## Instructions to follow
Every line of the material below should be repeated exactly.

## Record set
Relaxed structures: Hf2Co6C

In Hf2Co6C, the spins of the Co atoms were started parallel, alternating in sign from one plane of Co to the next, or absent. Indices refer to the conventional cell of the ordered crystal (Fm-3m). The atoms, the lattice and the sizes of the moments relaxed in each state.

Hf2Co6C (Fm-3m), spins ferromagnetic, relaxed in PBEsol (VASP):
{"group": "Fm-3m", "cell": {"a": 7.397}, "sites": [["C", "4a", 0, 0, 0], ["Co", "24e", 0, 0, 0.255], ["Hf", "8c", 0.25, 0.25, 0.25]]}

Hf2Co6C (Fm-3m), spins alternating (111) planes, relaxed in PBEsol (VASP):
{"group": "Fm-3m", "cell": {"a": 7.391}, "sites": [["C", "4a", 0, 0, 0], ["Co", "24e", 0, 0, 0.2552], ["Hf", "8c", 0.25, 0.25, 0.25]]}

Hf2Co6C (Fm-3m), no spin, relaxed in PBEsol (VASP):
{"group": "Fm-3m", "cell": {"a": 7.391}, "sites": [["C", "4a", 0, 0, 0], ["Co", "24e", 0, 0, 0.2552], ["Hf", "8c", 0.25, 0.25, 0.25]]}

## Solution to this task
Relaxed structures: Hf2Co6C

In Hf2Co6C, the spins of the Co atoms were started parallel, alternating in sign from one plane of Co to the next, or absent. Indices refer to the conventional cell of the ordered crystal (Fm-3m). The atoms, the lattice and the sizes of the moments relaxed in each state.

Hf2Co6C (Fm-3m), spins ferromagnetic, relaxed in PBEsol (VASP):
{"group": "Fm-3m", "cell": {"a": 7.397}, "sites": [["C", "4a", 0, 0, 0], ["Co", "24e", 0, 0, 0.255], ["Hf", "8c", 0.25, 0.25, 0.25]]}

Hf2Co6C (Fm-3m), spins alternating (111) planes, relaxed in PBEsol (VASP):
{"group": "Fm-3m", "cell": {"a": 7.391}, "sites": [["C", "4a", 0, 0, 0], ["Co", "24e", 0, 0, 0.2552], ["Hf", "8c", 0.25, 0.25, 0.25]]}

Hf2Co6C (Fm-3m), no spin, relaxed in PBEsol (VASP):
{"group": "Fm-3m", "cell": {"a": 7.391}, "sites": [["C", "4a", 0, 0, 0], ["Co", "24e", 0, 0, 0.2552], ["Hf", "8c", 0.25, 0.25, 0.25]]}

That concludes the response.